What is being asked
Check every line below, and copy those that include "rhodium".

[Data section Boundary: Start]

Simulation summary

Task: estimate the ωB97X-D3(BJ) result for gaseous WF5⁺ (singlet, cation of: tungsten pentafluoride).
Answer: zero-point energy 0.349 eV, harmonic frequency of the softest vibrational mode 111 cm-1 and highest harmonic vibrational frequency 842 cm-1

Task: estimate the ωB97X-D3(BJ) result for gaseous WOF2⁺ (doublet, cation of: difluorooxotungsten).
Answer: zero-point energy 0.208 eV

Task: estimate the ωB97X-D3(BJ) result for gaseous SiF3(OAc)⁻ (doublet, anion of: (acetato)trifluorosilane).
Answer: zero-point energy 1.639 eV

Q: What does ωB97X-D3(BJ) give for gaseous AgBr (name: silver monobromide)?
A: The zero-point energy is 0.016 eV and the harmonic frequency ω_e is 252 cm-1.

Q: What does ωB97X-D3(BJ) give for gaseous NbF5(C2H4)⁻ (doublet, anion of: (ethylene)pentafluoroniobium)?
A: The zero-point energy is 1.742 eV.

Q: What does ωB97X-D3(BJ) give for gaseous Al(iBu)3 (name: triisobutylaluminium (TIBA))?
A: The zero-point energy is 9.966 eV.

Task: estimate the ωB97X-D3(BJ) result for gaseous Rh(hfac)(C2H4)⁺ (doublet, cation of: (ethylene)(hexafluoroacetylacetonato)rhodium).
Answer: zero-point energy 3.363 eV

Task: estimate the ωB97X-D3(BJ) result for gaseous Rh(acac)2 (name: bis(acetylacetonato)rhodium).
Answer: zero-point energy 6.218 eV

Q: What does ωB97X-D3(BJ) give for gaseous Ge(O)Me⁻ (singlet, anion of: methyloxogermanium)?
A: The zero-point energy is 0.998 eV, the harmonic frequency of the softest vibrational mode is 49 cm-1 and the highest harmonic vibrational frequency is 3110 cm-1.

Q: What does ωB97X-D3(BJ) give for gaseous c-C5F8 (name: octafluorocyclopentene)?
A: The zero-point energy is 1.490 eV.

Task: estimate the ωB97X-D3(BJ) result for gaseous Ir(O)H⁺ (quartet, cation of: hydridooxoiridium).
Answer: zero-point energy 0.253 eV

Q: What does ωB97X-D3(BJ) give for gaseous PhCOOH⁻ (doublet, anion of: benzoic acid)?
A: The zero-point energy is 3.063 eV.

Task: estimate the ωB97X-D3(BJ) result for gaseous SiFClBr2⁺ (doublet, cation of: dibromochlorofluorosilane).
Answer: zero-point energy 0.206 eV, harmonic frequency of the softest vibrational mode 109 cm-1 and highest harmonic vibrational frequency 1018 cm-1

Q: What does ωB97X-D3(BJ) give for gaseous [(InBr3)2]⁻ (doublet, anion of: indium tribromide dimer)?
A: The zero-point energy is 0.130 eV, the harmonic frequency of the softest vibrational mode is 3 cm-1 and the highest harmonic vibrational frequency is 272 cm-1.

Task: estimate the ωB97X-D3(BJ) result for gaseous SF2 (name: sulfur difluoride).
Answer: zero-point energy 0.128 eV

Task: estimate the ωB97X-D3(BJ) result for gaseous SiCl2(C2H4)⁺ (doublet, cation of: dichloro(ethylene)silicon).
Answer: zero-point energy 1.563 eV

Q: What does ωB97X-D3(BJ) give for gaseous FeO2⁻ (sextet, anion of: iron dioxide) (remark: a ground state's spin is unsure)?
A: The zero-point energy is 0.113 eV.

Q: What does ωB97X-D3(BJ) give for gaseous NiPr2⁻ (singlet, anion of: diisopropylaminyl radical)?
A: The zero-point energy is 5.147 eV.

Task: estimate the ωB97X-D3(BJ) result for gaseous BCl(AsH3)⁻ (doublet, rearranged, anion of: (arsine)chloroboron).
Answer: zero-point energy 0.747 eV, harmonic frequency of the softest vibrational mode 96 cm-1 and highest harmonic vibrational frequency 2530 cm-1

Q: What does ωB97X-D3(BJ) give for gaseous Si(NMe2)2(OiPr)⁺ (singlet, cation of: bis(dimethylamido)(isopropoxo)silicon)?
A: The zero-point energy is 7.327 eV.

Q: What does ωB97X-D3(BJ) give for gaseous ZrCpF3⁺ (doublet, cation of: (cyclopentadienyl)trifluorozirconium)?
A: The zero-point energy is 2.399 eV.

Q: What does ωB97X-D3(BJ) give for gaseous SiHBr2I⁺ (doublet, cation of: dibromoiodosilane)?
A: The zero-point energy is 0.333 eV, the harmonic frequency of the softest vibrational mode is 85 cm-1 and the highest harmonic vibrational frequency is 2359 cm-1.

Task: estimate the ωB97X-D3(BJ) result for gaseous TaOCl3⁻ (doublet, anion of: trichlorooxotantalum).
Answer: zero-point energy 0.161 eV, harmonic frequency of the softest vibrational mode 67 cm-1 and highest harmonic vibrational frequency 982 cm-1

Q: What does ωB97X-D3(BJ) give for gaseous MeNO2 (name: nitromethane)?
A: The zero-point energy is 1.377 eV, the harmonic frequency of the softest vibrational mode is 48 cm-1 and the highest harmonic vibrational frequency is 3235 cm-1.

Task: estimate the ωB97X-D3(BJ) result for gaseous c-C6H12⁺ (doublet, cation of: cyclohexane).
Answer: zero-point energy 4.454 eV

Task: estimate the ωB97X-D3(BJ) result for gaseous RuMeF⁺ (quartet, cation of: fluoro(methyl)ruthenium).
Answer: zero-point energy 1.000 eV, harmonic frequency of the softest vibrational mode 67 cm-1 and highest harmonic vibrational frequency 3172 cm-1

Q: What does ωB97X-D3(BJ) give for gaseous Si(O)MeCl (name: chloro(methyl)oxosilicon)?
A: The zero-point energy is 1.157 eV, the harmonic frequency of the softest vibrational mode is 99 cm-1 and the highest harmonic vibrational frequency is 3185 cm-1.

Q: What does ωB97X-D3(BJ) give for gaseous AlMe(tBu)⁺ (singlet, cation of: (tert-butyl)(methyl)aluminium)?
A: The zero-point energy is 4.277 eV.

Q: What does ωB97X-D3(BJ) give for gaseous SeOBr2⁻ (doublet, anion of: dibromooxoselenium)?
A: The zero-point energy is 0.104 eV.

Task: estimate the ωB97X-D3(BJ) result for gaseous TiCp(OMe) (name: (cyclopentadienyl)(methoxo)titanium).
Answer: zero-point energy 3.418 eV

Task: estimate the ωB97X-D3(BJ) result for gaseous ReO3F⁺ (doublet, cation of: fluorotrioxorhenium).
Answer: zero-point energy 0.310 eV, harmonic frequency of the softest vibrational mode 193 cm-1 and highest harmonic vibrational frequency 1134 cm-1

Q: What does ωB97X-D3(BJ) give for gaseous InMe2(NEtMe)⁺ (doublet, cation of: (ethylmethylamido)dimethylindium)?
A: The zero-point energy is 4.917 eV.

[Data section Boundary: End]

Output of the task
Task: estimate the ωB97X-D3(BJ) result for gaseous Rh(hfac)(C2H4)⁺ (doublet, cation of: (ethylene)(hexafluoroacetylacetonato)rhodium).
Task: estimate the ωB97X-D3(BJ) result for gaseous Rh(acac)2 (name: bis(acetylacetonato)rhodium).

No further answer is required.